*Problem:* What is needed is an exact copy of all the entries below.

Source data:
Relaxed structures: Pm-3m PdCu3(111) on Fd-3m C(111)

1 cell of PdCu3(111) on 4 of C(111), with [01-1] along [10-1]; the film is strained by −2.9% and −2.9% in the plane and +2.0% along its normal. The learned potential PET-MAD placed the film on the substrate, for up to three pairs of terminations. DFT then relaxed up to 6 Å on each side of the interface, with the rest of the substrate held and the rest of the film rigid, and the same atoms of each slab alone.

The interface (56 C, 18 Cu, 4 H and 6 Pd atoms), relaxed in r2SCAN+rVV10:
84
Lattice="5.0329 0 0 -2.5165 4.3586 0 0 0 40.32" pbc="T T F"
H 1.26 0.726 6.837
H 3.776 0.726 6.837
H 0.002 2.905 6.837
H 2.518 2.905 6.837
C 1.259 0.726 7.937
C 3.775 0.726 7.937
C 0 2.905 7.937
C 2.517 2.905 7.937
C 0.001 1.452 8.421
C 2.517 1.452 8.421
C -1.258 3.631 8.421
C 1.259 3.631 8.421
C 0 1.452 9.963
C 2.517 1.452 9.963
C -1.258 3.632 9.963
C 1.258 3.632 9.963
C 0 0 10.476
C 2.517 0 10.476
C -1.258 2.179 10.476
C 1.259 2.179 10.476
C 0 0 12.014
C 2.517 0 12.014
C -1.258 2.179 12.014
C 1.258 2.179 12.014
C 1.258 0.726 12.527
C 3.775 0.726 12.527
C 0 2.906 12.527
C 2.517 2.906 12.527
C 1.258 0.726 14.068
C 3.775 0.726 14.068
C 0 2.906 14.068
C 2.517 2.906 14.068
C 0 1.453 14.582
C 2.517 1.453 14.582
C -1.258 3.632 14.582
C 1.258 3.632 14.582
C 0 1.453 16.123
C 2.517 1.453 16.123
C -1.258 3.632 16.123
C 1.258 3.632 16.123
C 0 0 16.637
C 2.517 0 16.637
C -1.258 2.179 16.637
C 1.258 2.179 16.637
C -1.258 2.179 18.181
C 1.26 2.18 18.182
C -2.514 4.358 18.184
C 0 4.357 18.183
C 1.261 0.729 18.686
C 3.776 0.727 18.688
C 0.001 2.905 18.685
C 2.518 2.905 18.683
C 1.263 0.732 20.259
C 3.777 0.725 20.289
C 0.004 2.905 20.257
C 2.515 2.905 20.256
C 0 1.454 20.729
C 2.521 1.454 20.727
C -1.257 3.634 20.71
C 1.258 3.633 20.73
Cu 2.505 1.461 22.747
Cu -0.005 1.465 22.751
Pd -1.273 3.642 22.764
Cu 1.246 3.632 22.752
Cu 1.241 0.736 24.934
Pd 3.758 0.737 24.902
Cu -0.018 2.916 24.938
Cu 2.5 2.917 24.934
Cu -1.252 2.177 27.07
Pd 1.265 2.175 27.075
Cu -2.511 4.355 27.066
Cu 0.005 4.355 27.07
Cu 0.01 1.445 29.216
Cu 2.528 1.446 29.217
Pd -1.246 3.627 29.229
Cu 1.27 3.625 29.218
Pd 3.784 0.72 31.345
Cu 1.268 0.725 31.355
Cu 0.016 2.896 31.354
Cu 2.52 2.896 31.353
Cu -1.248 2.191 33.466
Pd 1.269 2.173 33.515
Cu -2.491 4.344 33.467
Cu -0.005 4.343 33.466

The slab of Fd-3m C(111) alone (56 C and 4 H atoms), relaxed in r2SCAN+rVV10:
60
Lattice="5.0329 0 0 -2.5165 4.3586 0 0 0 28" pbc="T T F"
H 1.26 0.726 7.023
H 3.776 0.726 7.023
H 0.002 2.905 7.023
H 2.518 2.905 7.023
C 1.259 0.726 8.123
C 3.775 0.726 8.123
C 0 2.905 8.123
C 2.517 2.905 8.123
C 0.001 1.452 8.607
C 2.517 1.452 8.607
C -1.258 3.631 8.607
C 1.259 3.631 8.607
C 0 1.452 10.149
C 2.517 1.452 10.149
C -1.258 3.632 10.149
C 1.258 3.632 10.149
C 0 0 10.662
C 2.517 0 10.662
C -1.258 2.179 10.662
C 1.259 2.179 10.662
C 0 0 12.199
C 2.517 0 12.199
C -1.258 2.179 12.199
C 1.258 2.179 12.199
C 1.258 0.726 12.713
C 3.775 0.726 12.713
C 0 2.906 12.713
C 2.517 2.906 12.713
C 1.258 0.726 14.254
C 3.775 0.726 14.254
C 0 2.906 14.254
C 2.517 2.906 14.254
C 0 1.453 14.768
C 2.517 1.453 14.768
C -1.258 3.632 14.768
C 1.258 3.632 14.768
C 0 1.453 16.309
C 2.517 1.453 16.309
C -1.258 3.632 16.309
C 1.258 3.632 16.309
C 0 0 16.823
C 2.517 0 16.823
C -1.258 2.179 16.823
C 1.258 2.179 16.823
C 1.258 2.174 18.378
C 3.773 2.175 18.38
C 0 4.354 18.38
C 2.516 4.354 18.379
C 1.258 0.722 18.861
C 3.775 0.722 18.861
C 0 2.9 18.861
C 2.515 2.902 18.858
C 1.257 0.722 20.551
C 3.774 0.72 20.551
C -0.001 2.901 20.55
C 2.516 2.9 20.553
C -0.002 1.448 20.817
C 2.516 1.447 20.818
C -1.259 3.627 20.817
C 1.257 3.626 20.818

The strained slab of Pm-3m PdCu3(111) alone (18 Cu and 6 Pd atoms), relaxed in r2SCAN+rVV10:
24
Lattice="5.0329 0 0 -2.5165 4.3586 0 0 0 24" pbc="T T F"
Pd -1.284 3.643 6.596
Cu -0.009 1.474 6.654
Cu 2.474 1.474 6.651
Cu 1.232 3.624 6.653
Cu 1.238 0.728 8.766
Pd 3.753 0.735 8.784
Cu -0.024 2.916 8.769
Cu 2.501 2.917 8.766
Cu 2.507 0 10.921
Cu 5.025 0 10.919
Pd 1.251 2.179 10.91
Cu 3.767 2.181 10.921
Cu -0.006 1.45 13.062
Cu 2.513 1.45 13.063
Pd -1.262 3.631 13.075
Cu 1.254 3.629 13.063
Cu 1.252 0.73 15.2
Pd 3.768 0.725 15.191
Cu 0 2.9 15.2
Cu 2.504 2.9 15.199
Cu -1.264 2.195 17.312
Cu -2.506 4.348 17.313
Cu -0.021 4.347 17.311
Pd 1.253 2.178 17.36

*Task answer:*
Relaxed structures: Pm-3m PdCu3(111) on Fd-3m C(111)

1 cell of PdCu3(111) on 4 of C(111), with [01-1] along [10-1]; the film is strained by −2.9% and −2.9% in the plane and +2.0% along its normal. The learned potential PET-MAD placed the film on the substrate, for up to three pairs of terminations. DFT then relaxed up to 6 Å on each side of the interface, with the rest of the substrate held and the rest of the film rigid, and the same atoms of each slab alone.

The interface (56 C, 18 Cu, 4 H and 6 Pd atoms), relaxed in r2SCAN+rVV10:
84
Lattice="5.0329 0 0 -2.5165 4.3586 0 0 0 40.32" pbc="T T F"
H 1.26 0.726 6.837
H 3.776 0.726 6.837
H 0.002 2.905 6.837
H 2.518 2.905 6.837
C 1.259 0.726 7.937
C 3.775 0.726 7.937
C 0 2.905 7.937
C 2.517 2.905 7.937
C 0.001 1.452 8.421
C 2.517 1.452 8.421
C -1.258 3.631 8.421
C 1.259 3.631 8.421
C 0 1.452 9.963
C 2.517 1.452 9.963
C -1.258 3.632 9.963
C 1.258 3.632 9.963
C 0 0 10.476
C 2.517 0 10.476
C -1.258 2.179 10.476
C 1.259 2.179 10.476
C 0 0 12.014
C 2.517 0 12.014
C -1.258 2.179 12.014
C 1.258 2.179 12.014
C 1.258 0.726 12.527
C 3.775 0.726 12.527
C 0 2.906 12.527
C 2.517 2.906 12.527
C 1.258 0.726 14.068
C 3.775 0.726 14.068
C 0 2.906 14.068
C 2.517 2.906 14.068
C 0 1.453 14.582
C 2.517 1.453 14.582
C -1.258 3.632 14.582
C 1.258 3.632 14.582
C 0 1.453 16.123
C 2.517 1.453 16.123
C -1.258 3.632 16.123
C 1.258 3.632 16.123
C 0 0 16.637
C 2.517 0 16.637
C -1.258 2.179 16.637
C 1.258 2.179 16.637
C -1.258 2.179 18.181
C 1.26 2.18 18.182
C -2.514 4.358 18.184
C 0 4.357 18.183
C 1.261 0.729 18.686
C 3.776 0.727 18.688
C 0.001 2.905 18.685
C 2.518 2.905 18.683
C 1.263 0.732 20.259
C 3.777 0.725 20.289
C 0.004 2.905 20.257
C 2.515 2.905 20.256
C 0 1.454 20.729
C 2.521 1.454 20.727
C -1.257 3.634 20.71
C 1.258 3.633 20.73
Cu 2.505 1.461 22.747
Cu -0.005 1.465 22.751
Pd -1.273 3.642 22.764
Cu 1.246 3.632 22.752
Cu 1.241 0.736 24.934
Pd 3.758 0.737 24.902
Cu -0.018 2.916 24.938
Cu 2.5 2.917 24.934
Cu -1.252 2.177 27.07
Pd 1.265 2.175 27.075
Cu -2.511 4.355 27.066
Cu 0.005 4.355 27.07
Cu 0.01 1.445 29.216
Cu 2.528 1.446 29.217
Pd -1.246 3.627 29.229
Cu 1.27 3.625 29.218
Pd 3.784 0.72 31.345
Cu 1.268 0.725 31.355
Cu 0.016 2.896 31.354
Cu 2.52 2.896 31.353
Cu -1.248 2.191 33.466
Pd 1.269 2.173 33.515
Cu -2.491 4.344 33.467
Cu -0.005 4.343 33.466

The slab of Fd-3m C(111) alone (56 C and 4 H atoms), relaxed in r2SCAN+rVV10:
60
Lattice="5.0329 0 0 -2.5165 4.3586 0 0 0 28" pbc="T T F"
H 1.26 0.726 7.023
H 3.776 0.726 7.023
H 0.002 2.905 7.023
H 2.518 2.905 7.023
C 1.259 0.726 8.123
C 3.775 0.726 8.123
C 0 2.905 8.123
C 2.517 2.905 8.123
C 0.001 1.452 8.607
C 2.517 1.452 8.607
C -1.258 3.631 8.607
C 1.259 3.631 8.607
C 0 1.452 10.149
C 2.517 1.452 10.149
C -1.258 3.632 10.149
C 1.258 3.632 10.149
C 0 0 10.662
C 2.517 0 10.662
C -1.258 2.179 10.662
C 1.259 2.179 10.662
C 0 0 12.199
C 2.517 0 12.199
C -1.258 2.179 12.199
C 1.258 2.179 12.199
C 1.258 0.726 12.713
C 3.775 0.726 12.713
C 0 2.906 12.713
C 2.517 2.906 12.713
C 1.258 0.726 14.254
C 3.775 0.726 14.254
C 0 2.906 14.254
C 2.517 2.906 14.254
C 0 1.453 14.768
C 2.517 1.453 14.768
C -1.258 3.632 14.768
C 1.258 3.632 14.768
C 0 1.453 16.309
C 2.517 1.453 16.309
C -1.258 3.632 16.309
C 1.258 3.632 16.309
C 0 0 16.823
C 2.517 0 16.823
C -1.258 2.179 16.823
C 1.258 2.179 16.823
C 1.258 2.174 18.378
C 3.773 2.175 18.38
C 0 4.354 18.38
C 2.516 4.354 18.379
C 1.258 0.722 18.861
C 3.775 0.722 18.861
C 0 2.9 18.861
C 2.515 2.902 18.858
C 1.257 0.722 20.551
C 3.774 0.72 20.551
C -0.001 2.901 20.55
C 2.516 2.9 20.553
C -0.002 1.448 20.817
C 2.516 1.447 20.818
C -1.259 3.627 20.817
C 1.257 3.626 20.818

The strained slab of Pm-3m PdCu3(111) alone (18 Cu and 6 Pd atoms), relaxed in r2SCAN+rVV10:
24
Lattice="5.0329 0 0 -2.5165 4.3586 0 0 0 24" pbc="T T F"
Pd -1.284 3.643 6.596
Cu -0.009 1.474 6.654
Cu 2.474 1.474 6.651
Cu 1.232 3.624 6.653
Cu 1.238 0.728 8.766
Pd 3.753 0.735 8.784
Cu -0.024 2.916 8.769
Cu 2.501 2.917 8.766
Cu 2.507 0 10.921
Cu 5.025 0 10.919
Pd 1.251 2.179 10.91
Cu 3.767 2.181 10.921
Cu -0.006 1.45 13.062
Cu 2.513 1.45 13.063
Pd -1.262 3.631 13.075
Cu 1.254 3.629 13.063
Cu 1.252 0.73 15.2
Pd 3.768 0.725 15.191
Cu 0 2.9 15.2
Cu 2.504 2.9 15.199
Cu -1.264 2.195 17.312
Cu -2.506 4.348 17.313
Cu -0.021 4.347 17.311
Pd 1.253 2.178 17.36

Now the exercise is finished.